YOUR OBJECTIVE -> The records should be restated exactly from their first line through the line with "[DFT-PBEsol] BaPbTa2O6 [P4/mmm, no." in it.

EXERCISE DATA ->
Calculated properties

We ran r2SCAN+rVV10 on R-3c PrAlO3(11-20) on F-43m CdSe(110) and found that its ideal work of separation is 0.784 J m-2, its minimum interfacial distance is 2.22 angstrom and its dipole potential step across the interface is -0.225 eV.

Simulation summary

[DFT-PBEsol] BaPbTa2O6 [P4/mmm, no. 123]: heat of formation = -2.55 eV atom⁻¹
[DFT (LDA)] Fe3Pt4Cu [P4/mmm, no. 123] (remark: doubtful: it includes the strain energy of another functional's geometry): heat of formation = -0.15 eV atom⁻¹
[MACE-MPA-0 (machine-learned potential)] TiW8 [I4/mmm, no. 139]: heat of formation = -0.06 eV atom⁻¹
[DFT (r2SCAN)] Ba2Ag2TiSe4S [Cm, no. 8] (remark: doubtful: it includes the strain energy of another functional's geometry): heat of formation = -1.36 eV atom⁻¹
[PET-MAD-S 1.6+D3(BJ) (machine-learned potential)] ZnAl3AsSe4 [P1, no. 1]: heat of formation = -0.90 eV atom⁻¹
[DFT-PBEsol] Ga2B2P3Sb [R3m, no. 160]: heat of formation = -0.08 eV atom⁻¹
[rMS-RPBEl] CoNi2In [I-4m2, no. 119]: heat of formation = 0.08 eV atom⁻¹
[OFR2] LiRu2P [Cmcm, no. 63] (remark: doubtful: it includes the strain energy of another functional's geometry): heat of formation = -0.33 eV atom⁻¹
[DFT (LDA)] MoTi2C [Cmcm, no. 63] (remark: doubtful: it includes the strain energy of another functional's geometry): heat of formation = -0.33 eV atom⁻¹
[DFT (LDA)] CaHgGe [P63/mmc, no. 194]: heat of formation = -0.56 eV atom⁻¹
[DFT (r2SCAN)] Sc6Fe3Zn3BC2 [C2/m]: heat of formation = -0.33 eV atom⁻¹
[DFT (r2SCAN)] SrYF5 [P4/mmm, no. 123]: heat of formation = -4.37 eV atom⁻¹
[MACE-MPA-0 (machine-learned potential)] ordered Cd0.8Zn0.2O [R3m, no. 160]: heat of formation = -1.19 eV atom⁻¹
[DFT (r2SCAN)] Co2Ag2Cu3 [I4mm]: heat of formation = 0.23 eV atom⁻¹
[r2SCAN+D3(BJ)-ATM] Ga6AlPSb6 [Imm2, no. 44]: heat of formation = -0.25 eV atom⁻¹
[MACE-MPA-0 (machine-learned potential)] PbSi4O9 [C2, no. 5]: heat of formation = -2.66 eV atom⁻¹
[OFR2] Zr6RuSi2 [P-62m, no. 189]: heat of formation = -0.58 eV atom⁻¹
[RPA@r2SCAN] Ti2WAl [P4/mmm]: heat of formation = -0.24 eV atom⁻¹
[hybrid DFT (HSE06)] CoPTe [P213]: heat of formation = -0.29 eV atom⁻¹
[SCAN] BaSrAg2Sb2 [P-3m1] (remark: doubtful: it includes the strain energy of another functional's geometry): heat of formation = -0.88 eV atom⁻¹
[SevenNet-0 (machine-learned potential)] NbMn2Fe [P4/mmm, no. 123]: heat of formation = -0.03 eV atom⁻¹
[PET-OMat-S (machine-learned potential)] Mn5Fe4Pd [P4/mmm, no. 123]: heat of formation = 0.07 eV atom⁻¹
[PBEsol+SOC] WGaI6 [F-43m]: heat of formation = -0.23 eV atom⁻¹
[DFT-PBEsol] Ba2TiMoO6 [Fm-3m, no. 225]: heat of formation = -2.92 eV atom⁻¹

Calculated properties

compound; space group; measured; functional; result
hexagonal Al2As3GaSi2; No. 186; -; r2SCAN+rVV10; "mass per unit volume 3.82 g cm⁻³; energy relative to competing phases 40 meV/atom; cohesive energy per atom 4.04 eV atom⁻¹"
orthorhombic Be2GeO4; No. 58; Be2GeO4 (R-3): density 3.868 g/cm³; DFT-r2SCAN; "mass per unit volume 4.61 g cm⁻³; energy relative to competing phases 107 meV/atom; cohesive energy per atom 5.65 eV atom⁻¹"
Sr2Bi2O5; Pnma; Sr2Bi2O5 (phase not stated): density 6.628 g/cm³ (from XRD lattice parameters); DFT-r2SCAN; "mass per unit volume 6.55 g cm⁻³; energy relative to competing phases -26 meV/atom; cohesive energy per atom 4.61 eV atom⁻¹"
trigonal B6CdHf2Mg2Pd; No. 156; -; DFT-r2SCAN; "mass per unit volume 7.97 g cm⁻³; energy relative to competing phases 76 meV/atom; cohesive energy per atom 5.50 eV atom⁻¹; DOS at EF 0.19 per eV per atom"
orthorhombic B2CoMn; No. 31; -; DFT-r2SCAN; "mass per unit volume 7.02 g cm⁻³; energy relative to competing phases 43 meV/atom; cohesive energy per atom 5.42 eV atom⁻¹; DOS at EF 0.27 per eV per atom"
triclinic As7In4Rb9; No. 2; -; r2SCAN+rVV10; "mass per unit volume 4.23 g cm⁻³; energy relative to competing phases 23 meV/atom; cohesive energy per atom 2.54 eV atom⁻¹"
orthorhombic antimony phosphide; No. 62; -; r2SCAN+rVV10; "mass per unit volume 5.06 g cm⁻³; energy relative to competing phases 81 meV/atom; cohesive energy per atom 3.09 eV atom⁻¹"
Y5Si3; P63/mcm; density 4.56 g/cm³ (X-ray); r2SCAN+rVV10; "mass per unit volume 4.47 g cm⁻³; energy relative to competing phases -53 meV/atom; cohesive energy per atom 5.32 eV atom⁻¹; DOS at EF 0.51 per eV per atom"
1T-molybdenum ditelluride; -; MoTe2 (hexagonal, P63/mmc): density 7.7 g/cm³ (298 K); vdW-DF3-opt2; "mass per unit volume 7.69 g cm⁻³; energy relative to competing phases 173 meV/atom; DOS at EF 0.36 per eV per atom"
BiMgAlS4; P4/nnc; -; DFT-r2SCAN; "mass per unit volume 4.01 g cm⁻³; energy relative to competing phases 175 meV/atom; cohesive energy per atom 3.69 eV atom⁻¹"
Ba15SrBi8Al8O48; R3m; -; DFT-r2SCAN; "mass per unit volume 7.31 g cm⁻³; energy relative to competing phases 82 meV/atom; cohesive energy per atom 5.10 eV atom⁻¹; DOS at EF 0.15 per eV per atom"
monoclinic C4Ca3MgO12; No. 4; -; DFT-r2SCAN; "mass per unit volume 2.74 g cm⁻³; cohesive energy per atom 5.97 eV atom⁻¹"
tetragonal AsGeTa; No. 129; -; DFT-PBEsol; "mass per unit volume 10.95 g cm⁻³; energy relative to competing phases -1 meV/atom; DOS at EF 0.28 per eV per atom"
cubic Cu4MnY; No. 216; -; DFT-r2SCAN; "mass per unit volume 7.40 g cm⁻³; energy relative to competing phases 32 meV/atom; cohesive energy per atom 3.98 eV atom⁻¹; DOS at EF 0.54 per eV per atom"
tetragonal Ge2LiN4Zn; No. 82; -; r2SCAN+rVV10; "mass per unit volume 5.10 g cm⁻³; energy relative to competing phases 206 meV/atom; cohesive energy per atom 4.07 eV atom⁻¹; DOS at EF 0.33 per eV per atom"
cubic HfN3Sc3; No. 217; -; DFT-r2SCAN; "mass per unit volume 6.39 g cm⁻³; energy relative to competing phases 48 meV/atom; cohesive energy per atom 6.52 eV atom⁻¹; DOS at EF 0.37 per eV per atom"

DFT results

α-NiMoO4, substitutional Ti impurity at the Mo site (site 1 of 2), 1 in every 4 substituted by r2SCAN+rVV10 → net spin magnetisation per cell 6 μB, highest spin magnetic moment among all atomic sites 1.622 μB
Ba3SrTa2O9 (P63/m), substitutional N impurity at the O site (5-fold site), 1 in every 18 substituted by GGA-PBEsol → net spin magnetisation per cell 1 μB, highest spin magnetic moment among all atomic sites 0.625 μB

Simulation summary

Task: estimate the WC result for N2 Ta1 V1 (P-6) (+1.5% uniaxial strain along [1-100]).
Answer: DOS near EF (about ±0.4 eV) 0.328 states/eV per atom

Task: estimate the DFT-PBE result for S4 Sn1 V1 (P2/m).
Answer: DOS near EF (about ±0.2 eV) 0.453 states/eV per atom, near-EF spin polarization 61.75 % and largest local magnetic moment (spin contribution) 1.063 μB

Task: estimate the DFT-r2SCAN result for Ge1 Si1 W1 (I4mm) (at 12 GPa).
Answer: DOS near EF (about ±0.2 eV) 0.088 states/eV per atom

Q: What does DFT-PBEsol give for Hg1 Se1 Te1 Zn1 (R3m)?
A: The unit cell dimension a is 3.947 angstrom, the cell parameter along the c axis is 20.19 angstrom, the density is 8.639 g/cc and the average nearest-neighbor distance is 2.753 angstrom.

YOUR RESPONSE ->
Calculated properties

We ran r2SCAN+rVV10 on R-3c PrAlO3(11-20) on F-43m CdSe(110) and found that its ideal work of separation is 0.784 J m-2, its minimum interfacial distance is 2.22 angstrom and its dipole potential step across the interface is -0.225 eV.

Simulation summary

[DFT-PBEsol] BaPbTa2O6 [P4/mmm, no. 123]: heat of formation = -2.55 eV atom⁻¹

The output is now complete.